**ASSIGNED TASK**
Output the entire listing without altering anything.

**STUDY MATERIAL**

First-principles data

| Crystal | Functional | Remark | Thermochemical threshold at 0 K [eV] |
|---|---|---|---|
| the gas-phase dissociative electron attachment e⁻ + Rh(MeCp)2 → Rh(MeCp) + MeCp⁻ | r²SCAN-D4//ωB97X-D3(BJ) | not checked against measurements | 2.35 |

DFT results

r2SCAN+rVV10 run on C10H12N8S2Zn (space group C2/c, monoclinic) finished: distance between the nearest carbon and hydrogen atoms = 1.08 Å, distance between the nearest carbon and nitrogen atoms = 1.18 Å, distance between the nearest carbon and sulfur atoms = 1.61 Å, distance between the nearest zinc and nitrogen atoms = 1.90 Å
DFT-r2SCAN run on Ir2RuY4 (space group R-3m, rhombohedral) finished: ΔHf = -0.69 eV per atom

Computed values

underdense amorphous InGaZnO4 of density 5.24 g/cm³, O atom (bonded to 2 In and 1 Ga at 1.84 to 2.25 Å), no defects, quench #2 by LAK on r²SCAN geometries (remark: such values missed their lab check; a learned potential made the glass) => ¹⁷O NMR quadrupolar coupling parameter C_Q 3.65 MHz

**EXERCISE RESPONSE**
First-principles data

| Crystal | Functional | Remark | Thermochemical threshold at 0 K [eV] |
|---|---|---|---|
| the gas-phase dissociative electron attachment e⁻ + Rh(MeCp)2 → Rh(MeCp) + MeCp⁻ | r²SCAN-D4//ωB97X-D3(BJ) | not checked against measurements | 2.35 |

DFT results

r2SCAN+rVV10 run on C10H12N8S2Zn (space group C2/c, monoclinic) finished: distance between the nearest carbon and hydrogen atoms = 1.08 Å, distance between the nearest carbon and nitrogen atoms = 1.18 Å, distance between the nearest carbon and sulfur atoms = 1.61 Å, distance between the nearest zinc and nitrogen atoms = 1.90 Å
DFT-r2SCAN run on Ir2RuY4 (space group R-3m, rhombohedral) finished: ΔHf = -0.69 eV per atom

Computed values

underdense amorphous InGaZnO4 of density 5.24 g/cm³, O atom (bonded to 2 In and 1 Ga at 1.84 to 2.25 Å), no defects, quench #2 by LAK on r²SCAN geometries (remark: such values missed their lab check; a learned potential made the glass) => ¹⁷O NMR quadrupolar coupling parameter C_Q 3.65 MHz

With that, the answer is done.